For the listing below, return the line containing "remark | work of separation [J/m²] |", the line containing "MoIn₂Ba₃O₉ (space group", and all lines in between, exactly as written and nothing else.

======== Exercise data ========

| compound | theory | unrelaxed work of separation [J/m²] |
|---|---|---|
| monolayer MoSSe (S side down) on Hf(0001) | ML-r2SCAN+rVV10 | 3.3 |
| monolayer BiOBr/TiS2 | ML-r2SCAN+rVV10 | 0.2 |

crystal, symmetry, system, functional, remark, charge-state transition level (+1/0) referenced to the VBM [eV]
RaNb2O6, C2221, interstitial Nb, ML-r2SCAN with HSE06 band edges, further charges may be stable, 3.83
Na3GaP2, P21/c, Mn on Ga's site, ML-HSE06, further charges may be stable, 0.14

{"formula": "GaAs(001) covered by MgIn", "xc": "ML-r2SCAN with HSE06 band edges", "remark": "this method failed a lab check", "electron injection barrier [eV]": 0.49}
{"formula": "Al2ZrSn", "sg": "Fm-3m", "case": "Sn and Zr on each other's sites, charge: 0", "xc": "ML-DFT (r2SCAN)", "E_f (close antisite pair) [eV]": 1.59}
{"formula": "Ra₂BrClO", "sg": "Cc", "xc": "ML-hybrid DFT (HSE06)", "predicted VBM–CBM gap [eV]": 4.05}
{"formula": "Co₂Sn₃N₃", "sg": "I4/mmm", "xc": "ML-DFT (r2SCAN)", "ΔH_f [eV/atom]": 0.23}
{"formula": "Sr2ZnReO6", "sg": "P21/c", "case": "Ge on O's site", "xc": "an ML model of the study of a defect (r2SCAN, against HSE06's band edges)", "remark": "further charges may be stable", "defect formation energy E_f (E_F at midgap, most favorable chemical potentials) [eV]": 3.98}
{"formula": "Fm-3m Pt(111) on R-3m As(0001), fit 2", "xc": "ML-r2SCAN+rVV10", "remark": "this method failed a lab check", "work of separation W_sep [J/m²]": 2.07}
{"formula": "MgZrTaTi5Nb6", "sg": "Cmmm", "xc": "ML-DFT (r2SCAN)", "plasma frequency [eV]": 3.39}
{"formula": "Cs₃Bi₂V₃O₁₂", "sg": "P1̄", "xc": "ML-DFT (r2SCAN)", "hole mass [m_0]": 9.5}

Surrogate-model predictions for materials that may not exist (not calculations).

Calculations on amorphous Sn55In33Mg12 oxide with ML-r²SCAN+rVV10 (remark: a learned potential made the glass) yield a mass per unit volume of 6.42 g/cm³.
Calculations on AlAgSr3 [C2/m] with ML-DFT-r2SCAN yield a B_0 of 21.3 GPa.
Calculations on amorphous Ge13As10Te77 with ML-r²SCAN+D3 (remark: a learned potential made the glass) yield an estimated E_g (without band tails) of 0.94 eV.
Calculations on Sb (0001) in contact with HfSiO4 (100) (zircon type) with ML-r²SCAN+rVV10 with HSE06 band edges yield an n-type SBH of 2.67 eV.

| crystal | theory | remark | conduction band offset E_c(In₀.₆₈₇₅Al₀.₁₂₅Ga₀.₁₈₇₅As₀.₇₅Sb₀.₂₅) − E_c(In₀.₁₂₅Ga₀.₈₇₅As₀.₆₂₅P₀.₃₇₅) [eV] |
|---|---|---|---|
| In₀.₁₂₅Ga₀.₈₇₅As₀.₆₂₅P₀.₃₇₅/In₀.₆₈₇₅Al₀.₁₂₅Ga₀.₁₈₇₅As₀.₇₅Sb₀.₂₅ heterostructure (substrate: GaP₀.₈₇₅Sb₀.₁₂₅(001)) | ML-HSE06+SOC | this method failed a lab check | -0.56 |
Neural-network predictions for materials that may not exist.

When KPr2Fe9 intermetallic (P-4) is calculated with ML-r2SCAN, the plasma frequency is 2.25 eV.
When Ge1 In3 (P6_3/mmc) is calculated with ML-r2SCAN, the plasma frequency is 8.27 eV.
We ran ML-r2SCAN on Y2Ga5Cl21 (P2/c) and found that its effective mass (holes) is 16.2 m0.
We ran ML-r2SCAN+rVV10 on amorphous Te47Ga29La24 oxide (remark: a learned potential made the glass) and found that its Young modulus is 56 GPa.
We ran an ML model of a dielectric-dependent hybrid+SOC on the interface of β-Al0.75Ga1.25O3 with β-Al0.75In0.5Ga0.75O3 on β-AlIn0.25Ga0.75O3(010) (remark: this method failed a lab check) and found that its valence band offset ΔE_v (positive if lower in β-Al0.75In0.5Ga0.75O3) is -0.04 eV.
When the (112) face of PtGa intermetallic (P4/mmm) is calculated with ML-r2SCAN, the work function φ is 4.65 eV.
We ran ML-r2SCAN+U and HSE06 on C3 Co17 F35 O9 Sr2 (Immm) and found that its total (electronic + ionic) dielectric constant is 7.0.
When C3 Ge3 Ti2 V4 (C2/c) is calculated with ML-r2SCAN, the formation energy per atom is -0.66 eV/atom.
When Ac3 Cr3 Cu3 Mn1 Sn3 (Pm) is calculated with ML-r2SCAN, the G-modulus is 35.4 GPa.
We ran ML-r2SCAN on amorphous Sb77Ta23 oxynitride with 12% N (remark: a learned potential made the glass) and found that its predicted electronic gap counting tail states is 2.49 eV.
When Zn3O2(CO3) (P21) is calculated with ML-r2SCAN+rVV10, the incompressibility is 116 GPa.
When O2 S1 Sb2 (R3m) is calculated with ML-HSE06, the predicted bandgap is 1.99 eV.
We ran ML-r2SCAN on the (11-20) surface of Li5YPb3 (P3m1) and found that its surface energy per unit area is 0.67 J/m^2.
We ran ML-r2SCAN+rVV10 on monolayer phosphorene on VN(100) and found that its unrelaxed W_sep is 0.83 J/m^2.
We ran ML-HSE06 on Br1 Ce2 F3 H2 (P3m1) and found that its predicted bandgap is 4.05 eV.
We ran ML-HSE06+SOC on the interface of GaP0.75Sb0.25 with In0.25Al0.6875Ga0.0625As on In0.0625Al0.9375As(001) (remark: this method failed a lab check) and found that its valence band offset ΔE_v (positive if lower in In0.25Al0.6875Ga0.0625As) is 0.43 eV.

Estimates, from a fitted model

Columns: ML-estimated band gap [electron volts]; ML-estimated Debye temperature Θ_D [kelvin]
Bi2O2S4Sr3 | 1.5 230
Rb2CoP4H12C2S14 | 2.7 230
SnS0.34Se1.66 | 1.3 190
monoclinic Cs2GeTe3 (P2_1/c) | 1.4 110
cubic Pb0.94Hg0.06Te (Fm-3m) | 0.28 170
Cs0.98Ag0.02HSO4 | 5.0 200
AgCa2O4Sb3Zn2 | 1.0 260
Ag0.624Bi0.45Cs0.026I2 | 1.7 100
Formula; Theory; Remark; CBO (GaAs0.625Sb0.375 − Al0.75Ga0.25Sb) [eV]
junction between Al0.75Ga0.25Sb and GaAs0.625Sb0.375, coherently strained to (001)-oriented In0.375Al0.625As; ML-HSE06 + SOC; this method failed a lab check; -0.3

# ML estimates for known or invented materials

| formula | functional | remark | work of separation [J/m²] |
|---|---|---|---|
| rhombohedral InF3(10-14) covered by rock-salt PaAs(100) | ML-r²SCAN+rVV10 | this method failed a lab check | 2.11 |
| CuPbSe2(103) (I-42d) covered by β-NaN3(01-12) | ML-r²SCAN+rVV10 | this method failed a lab check | 0.27 |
Machine-learning estimates for known or invented materials.

MoIn₂Ba₃O₉ (space group Immm) by ML-r²SCAN → static dielectric constant 36.0
NbCrInO₇ (space group R3̄) by ML-r2SCAN+U and HSE06 → static dielectric constant 14.7
W₂AcKO₈ (space group C2/m) by ML-HSE → static dielectric constant 12.3
SrFeF4 (space group Cmc21) by ML-PBEsol+U → static dielectric constant 11.1
Y2Te3 (space group R-3) by ML-r2SCAN and r2SCAN+rVV10 → static dielectric constant 15.6
HfY₂O₅ (space group Cmcm) by ML-PBE0 → static dielectric constant 11.3
C₁₀H₁₄O₄Pd (space group P2₁/c) by ML-r2SCAN and r2SCAN+rVV10 → static dielectric constant 3.83
chalcocyanite (CuSO₄) by ML-r2SCAN and HSE06 → static dielectric constant 7.7
KCdSr₂B₂O₆F (space group P3̄1c) by ML-r²SCAN → static dielectric constant 9.5
Sn₃Sr₂S₈ (space group C2/m) by ML-r²SCAN → static dielectric constant 12.1
Te₄Ta₂O₁₃ (space group C2/c) by ML-r2SCANh → static dielectric constant 32.6
Fe₄CaSrO₇ (space group Cc) by ML-r2SCAN+U, with HSE06's ε∞ → static dielectric constant 14.7
ordered GaSb₀.₂₅P₀.₇₅ (space group P4̄3m) by ML-r2SCAN+rVV10 → static dielectric constant 12.9
RbU2O6 (space group Pc) by ML-r²SCAN → static dielectric constant 18.2
V₂NaK₃O₇ (space group C2/m) by ML-r2SCANh → static dielectric constant 8.0
ZnZrLa₂O₆ (space group R3m) by ML-r2SCAN and HSE06 → static dielectric constant 33.5
Cd₄Be₂MnCa₂F₁₈ (space group P2₁/m) by ML-r²SCAN → static dielectric constant 8.7
GaRb₃S₃ (space group P2₁/c) by ML-r2SCAN and r2SCAN+rVV10 → static dielectric constant 7.8
VNbCu₆Se₈ (space group P4̄2m) by ML-r²SCAN → static dielectric constant 7.6
Nb₂UO₈ (space group C2/m) by ML-HSE → static dielectric constant 20.9
La₃Sb₂AsO₁₂ (space group P2/c) by ML-r²SCAN → static dielectric constant 16.7
CuBiSrS₃ (space group Pnma) by ML-r2SCAN and r2SCAN+rVV10 → static dielectric constant 28.8
LuLiTeS (space group R3m) by ML-r2SCAN and r2SCAN+rVV10 → static dielectric constant 17.3
Sr2HfS4 (space group Pbam) by ML-r²SCAN → static dielectric constant 32.9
- BiAlO3/SrTiO3 on SrTiO3(001): an ML model of a dielectric-dependent hybrid with spin–orbit coupling (remark: this method failed a lab check) conduction band offset ΔE_c (positive if lower in BiAlO3) 0.34 eV
- AgScCr2O8 (#164): ML-r²SCAN enthalpy of formation -2.07 eV per atom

Al<sub>0.8</sub>Y<sub>0.2</sub>O<sub>1.5</sub>/GaAs interface by ML-r2SCAN with hybrid band edges (remark: a learned potential made the glass; this method failed a lab check) → conduction band offset (Al<sub>0.8</sub>Y<sub>0.2</sub>O<sub>1.5</sub> relative to GaAs) 2.2 eV
CdBe<sub>4</sub>Te<sub>5</sub> (I-4m2, #119), Cd vacancy, in the growth that favours it most by ML-r2SCAN+rVV10 with HSE06 band edges (remark: further charges may be stable) → formation energy with the Fermi level at midgap -0.2 eV
Hf<sub>4</sub>C<sub>2</sub>SbO (P-6m2, #187) by ML-r2SCAN meta-GGA → estimated band gap 0.0 eV
Mg<sub>0.8125</sub>Hg<sub>0.1875</sub>Se–MgTe<sub>0.4375</sub>S<sub>0.5625</sub> heterointerface, coherently strained to (001)-oriented InP by ML-HSE06 + SOC (remark: this method failed a lab check) → barrier height for holes going from Hg<sub>0.1875</sub>Mg<sub>0.8125</sub>Se to MgS<sub>0.5625</sub>Te<sub>0.4375</sub> -0.6 eV
ML Bi<sub>2</sub>Te<sub>3</sub>/Pd (110) by ML-r2SCAN+rVV10 with HSE06 band edges (remark: this method failed a lab check) → Schottky barrier to the conduction band -0.3 eV
amorphous Hf63Si25Al12 oxynitride with 25% N by ML-r2SCAN+rVV10 (remark: a learned potential made the glass) → Young's modulus 145 GPa
amorphous Al59Ge35La6 oxide by ML-r2SCAN meta-GGA (remark: a learned potential made the glass) → estimated band gap including tail states 3.8 eV
elemental bismuth (R-3m, #166), dilute-limit Ru incorporation by ML-r2SCAN+rVV10 → solution energy relative to the elemental solute 2.4 eV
compound; space group; case; theory; remark; result
amorphous Hf49La28Si23 oxide; -; -; ML-r²SCAN+rVV10; a learned potential made the glass; modulus of elasticity 103 GPa
cubic MoCr4Ga; F-43m, No. 216; -; ML-r²SCAN; -; predicted bandgap 0.00 eV
face-centered cubic silver; -; Si in dilute solid solution; ML-r²SCAN; -; enthalpy of solution from the pure element 0.88 eV
monoclinic AgCuGeFe3; Cc, No. 9; -; ML-r²SCAN+rVV10; -; formation energy from the elements 0.10 eV atom⁻¹
monoclinic Sc18Au7CS8; Pm, No. 6; -; ML-r²SCAN+rVV10; -; shear modulus G 45.8 GPa
BaZn3Ge2; C2/m; -; ML-r²SCAN; -; plasma frequency ωp 2.84 eV
Zr4H12C8N6O9; Cm; -; ML-r²SCAN; -; average electron effective mass 5.4 m_e
cubic CuIr3; Pm-3m, No. 221; -; ML-r²SCAN; -; αV/3 at room temperature 8.8 ppm/K
monoclinic Fe2IrO5; C2/c, No. 15; -; ML-HSE06; -; predicted bandgap 1.29 eV
orthorhombic Sr2TiSiO6; P2_12_12_1, No. 19; neutral Ti vacancy defect, under titanium-rich conditions; ML-r²SCAN; -; formation energy 14.61 eV
orthorhombic Ag6Te8Os9Se12S2; Pbca, No. 61; -; ML-r²SCAN; -; electron-phonon resistivity at 300 K 90 μΩ·cm
a-(Ta2O5)0.452(WO3)0.387(Sc2O3)0.161; -; -; ML-r²SCAN with HSE06's shift; "a learned potential made the glass; this method failed a lab check"; predicted Tauc band gap 4.32 eV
Predictions of a model fitted to DFT (not simulated directly)

With ML-r²SCAN+U, we obtain for trigonal CaCrF₆K in P3̄1c an E_form of -3.5 eV/atom.
Calculations on tetragonal Ag₅Ca₃N₅Ni₂ in P4/mmm with ML-DFT-HSE06 yield an estimated energy band gap of 0.0 eV.
With ML-r²SCAN+rVV10, we obtain for non-crystalline Sb₄₅Sn₂₈Ga₂₂Al₅ (remark: a learned potential made the glass) a density of 5.9 g/cm^3.
Calculations on non-crystalline ZrO₂-Al₂O₃-CaO (18.9 mol% CaO and 11.1 mol% Al₂O₃, balance ZrO₂) with ML-r²SCAN with HSE06's shift (remark: a learned potential made the glass; this method failed a lab check) yield an estimated Tauc bandgap E_g of 5.3 eV.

========

- **Problem solution**:
| formula | functional | remark | work of separation [J/m²] |
|---|---|---|---|
| rhombohedral InF3(10-14) covered by rock-salt PaAs(100) | ML-r²SCAN+rVV10 | this method failed a lab check | 2.11 |
| CuPbSe2(103) (I-42d) covered by β-NaN3(01-12) | ML-r²SCAN+rVV10 | this method failed a lab check | 0.27 |
Machine-learning estimates for known or invented materials.

MoIn₂Ba₃O₉ (space group Immm) by ML-r²SCAN → static dielectric constant 36.0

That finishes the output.